→ TASK ITEM
Set down exactly the entries below, beginning at their first line and ending at the line with "CuNi3Ca2Si2; P3m1, No.".

Stored data:
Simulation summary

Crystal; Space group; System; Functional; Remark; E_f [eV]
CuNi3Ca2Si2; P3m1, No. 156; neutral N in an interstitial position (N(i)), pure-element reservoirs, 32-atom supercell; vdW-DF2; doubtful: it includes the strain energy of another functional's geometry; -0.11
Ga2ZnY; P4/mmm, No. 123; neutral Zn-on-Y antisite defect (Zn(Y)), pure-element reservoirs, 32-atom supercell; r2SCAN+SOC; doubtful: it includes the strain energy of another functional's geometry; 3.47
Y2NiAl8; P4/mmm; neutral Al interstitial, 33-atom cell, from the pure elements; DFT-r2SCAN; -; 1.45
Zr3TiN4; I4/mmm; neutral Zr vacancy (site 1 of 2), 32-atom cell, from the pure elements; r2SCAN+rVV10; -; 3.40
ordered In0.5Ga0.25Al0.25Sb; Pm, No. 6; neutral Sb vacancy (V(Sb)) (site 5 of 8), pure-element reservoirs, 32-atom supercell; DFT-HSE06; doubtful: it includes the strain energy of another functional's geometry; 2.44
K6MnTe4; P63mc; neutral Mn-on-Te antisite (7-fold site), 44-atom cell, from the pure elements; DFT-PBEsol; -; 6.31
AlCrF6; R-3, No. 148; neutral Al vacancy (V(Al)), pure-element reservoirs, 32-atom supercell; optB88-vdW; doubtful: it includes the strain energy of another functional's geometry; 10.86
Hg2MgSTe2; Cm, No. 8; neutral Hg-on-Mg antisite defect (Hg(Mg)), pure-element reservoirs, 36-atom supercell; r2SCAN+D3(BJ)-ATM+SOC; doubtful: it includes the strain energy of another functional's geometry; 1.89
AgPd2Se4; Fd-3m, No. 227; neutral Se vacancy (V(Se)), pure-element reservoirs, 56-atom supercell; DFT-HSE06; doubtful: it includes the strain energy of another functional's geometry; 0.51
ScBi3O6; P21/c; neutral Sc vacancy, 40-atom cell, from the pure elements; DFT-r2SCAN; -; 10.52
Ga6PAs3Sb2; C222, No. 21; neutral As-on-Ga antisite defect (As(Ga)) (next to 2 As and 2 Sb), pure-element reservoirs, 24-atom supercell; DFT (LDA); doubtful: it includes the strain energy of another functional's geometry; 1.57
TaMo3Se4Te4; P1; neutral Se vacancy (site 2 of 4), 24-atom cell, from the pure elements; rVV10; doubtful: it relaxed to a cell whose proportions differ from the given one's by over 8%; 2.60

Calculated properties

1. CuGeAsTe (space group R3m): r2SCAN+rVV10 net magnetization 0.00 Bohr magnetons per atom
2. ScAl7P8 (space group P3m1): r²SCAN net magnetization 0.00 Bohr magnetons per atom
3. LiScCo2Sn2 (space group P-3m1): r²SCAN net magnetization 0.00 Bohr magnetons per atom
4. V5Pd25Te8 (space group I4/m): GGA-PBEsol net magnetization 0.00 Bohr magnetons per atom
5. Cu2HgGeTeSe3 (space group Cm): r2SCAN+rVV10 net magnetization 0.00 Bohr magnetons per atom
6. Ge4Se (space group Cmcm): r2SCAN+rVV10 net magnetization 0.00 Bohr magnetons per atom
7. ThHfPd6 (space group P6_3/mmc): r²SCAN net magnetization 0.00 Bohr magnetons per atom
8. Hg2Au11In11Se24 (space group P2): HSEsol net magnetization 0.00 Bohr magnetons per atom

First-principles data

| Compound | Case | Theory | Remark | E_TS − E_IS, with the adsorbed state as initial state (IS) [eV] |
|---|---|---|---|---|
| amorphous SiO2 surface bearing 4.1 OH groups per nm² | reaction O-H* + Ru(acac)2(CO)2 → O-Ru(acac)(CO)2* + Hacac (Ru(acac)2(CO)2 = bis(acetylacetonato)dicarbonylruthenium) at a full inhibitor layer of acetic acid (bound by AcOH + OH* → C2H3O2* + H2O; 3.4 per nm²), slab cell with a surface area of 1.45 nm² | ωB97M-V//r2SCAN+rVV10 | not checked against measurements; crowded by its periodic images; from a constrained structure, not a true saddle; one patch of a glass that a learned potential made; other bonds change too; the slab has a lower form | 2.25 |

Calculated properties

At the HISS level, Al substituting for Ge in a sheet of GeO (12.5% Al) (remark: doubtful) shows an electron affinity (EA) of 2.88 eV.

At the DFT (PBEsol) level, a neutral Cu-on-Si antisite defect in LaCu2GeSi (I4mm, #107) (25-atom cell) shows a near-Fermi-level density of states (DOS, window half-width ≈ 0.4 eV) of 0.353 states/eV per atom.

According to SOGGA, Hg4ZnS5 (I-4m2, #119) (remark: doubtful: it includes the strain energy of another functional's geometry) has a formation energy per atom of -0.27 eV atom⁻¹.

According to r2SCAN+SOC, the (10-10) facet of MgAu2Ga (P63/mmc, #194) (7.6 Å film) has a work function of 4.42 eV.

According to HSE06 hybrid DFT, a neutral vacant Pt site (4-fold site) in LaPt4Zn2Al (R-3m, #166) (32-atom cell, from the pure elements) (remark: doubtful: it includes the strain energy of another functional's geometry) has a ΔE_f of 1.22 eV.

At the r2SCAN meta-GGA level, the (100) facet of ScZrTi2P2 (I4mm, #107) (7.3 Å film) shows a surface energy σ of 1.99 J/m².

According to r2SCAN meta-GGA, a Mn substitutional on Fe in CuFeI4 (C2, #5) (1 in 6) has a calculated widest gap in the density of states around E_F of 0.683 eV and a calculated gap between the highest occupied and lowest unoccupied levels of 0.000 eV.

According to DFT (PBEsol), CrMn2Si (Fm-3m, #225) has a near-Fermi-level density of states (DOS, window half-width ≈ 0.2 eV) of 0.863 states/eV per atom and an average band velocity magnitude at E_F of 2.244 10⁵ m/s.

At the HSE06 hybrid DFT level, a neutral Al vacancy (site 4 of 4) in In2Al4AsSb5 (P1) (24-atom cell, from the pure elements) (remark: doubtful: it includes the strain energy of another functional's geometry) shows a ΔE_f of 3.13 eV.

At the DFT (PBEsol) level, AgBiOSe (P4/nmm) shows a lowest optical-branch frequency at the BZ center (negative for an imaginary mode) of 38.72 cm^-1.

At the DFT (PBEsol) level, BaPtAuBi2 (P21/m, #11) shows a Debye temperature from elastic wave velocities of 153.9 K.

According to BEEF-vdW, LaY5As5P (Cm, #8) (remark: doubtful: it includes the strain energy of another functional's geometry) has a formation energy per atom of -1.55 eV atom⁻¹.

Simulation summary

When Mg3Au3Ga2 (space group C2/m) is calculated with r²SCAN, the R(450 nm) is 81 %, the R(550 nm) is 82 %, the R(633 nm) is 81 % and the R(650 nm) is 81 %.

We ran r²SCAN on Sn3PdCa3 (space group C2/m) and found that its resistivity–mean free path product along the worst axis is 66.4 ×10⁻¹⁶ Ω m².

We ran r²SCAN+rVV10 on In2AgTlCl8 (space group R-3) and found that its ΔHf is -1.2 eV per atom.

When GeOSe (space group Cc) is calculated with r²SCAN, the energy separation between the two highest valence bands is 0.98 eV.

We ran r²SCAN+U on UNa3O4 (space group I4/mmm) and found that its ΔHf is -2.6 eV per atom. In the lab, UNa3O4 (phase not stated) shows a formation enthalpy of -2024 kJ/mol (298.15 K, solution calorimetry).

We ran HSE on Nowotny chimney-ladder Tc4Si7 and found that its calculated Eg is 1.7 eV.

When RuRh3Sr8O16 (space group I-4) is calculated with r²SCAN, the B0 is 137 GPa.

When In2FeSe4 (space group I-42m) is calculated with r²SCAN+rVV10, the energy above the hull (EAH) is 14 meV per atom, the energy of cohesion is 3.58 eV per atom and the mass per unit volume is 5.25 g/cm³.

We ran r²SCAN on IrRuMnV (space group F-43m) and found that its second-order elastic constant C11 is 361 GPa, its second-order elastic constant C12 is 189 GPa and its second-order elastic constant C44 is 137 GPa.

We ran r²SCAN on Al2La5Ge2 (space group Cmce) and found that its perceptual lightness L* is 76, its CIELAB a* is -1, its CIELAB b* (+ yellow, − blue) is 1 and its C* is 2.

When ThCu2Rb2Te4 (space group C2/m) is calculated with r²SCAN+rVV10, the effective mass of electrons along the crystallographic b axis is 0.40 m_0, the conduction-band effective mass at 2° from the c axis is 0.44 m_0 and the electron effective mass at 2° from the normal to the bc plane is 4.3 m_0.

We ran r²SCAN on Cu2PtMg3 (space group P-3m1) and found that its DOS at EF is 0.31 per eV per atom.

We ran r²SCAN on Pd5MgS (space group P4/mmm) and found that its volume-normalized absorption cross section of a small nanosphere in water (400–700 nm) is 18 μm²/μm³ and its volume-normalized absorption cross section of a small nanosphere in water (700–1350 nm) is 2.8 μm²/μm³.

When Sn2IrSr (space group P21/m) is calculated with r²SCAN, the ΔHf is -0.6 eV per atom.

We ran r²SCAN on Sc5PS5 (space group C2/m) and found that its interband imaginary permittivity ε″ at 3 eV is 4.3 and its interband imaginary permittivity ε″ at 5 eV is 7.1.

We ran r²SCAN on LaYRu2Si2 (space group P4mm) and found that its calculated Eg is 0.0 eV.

→ RESPONSE AREA
Simulation summary

Crystal; Space group; System; Functional; Remark; E_f [eV]
CuNi3Ca2Si2; P3m1, No. 156; neutral N in an interstitial position (N(i)), pure-element reservoirs, 32-atom supercell; vdW-DF2; doubtful: it includes the strain energy of another functional's geometry; -0.11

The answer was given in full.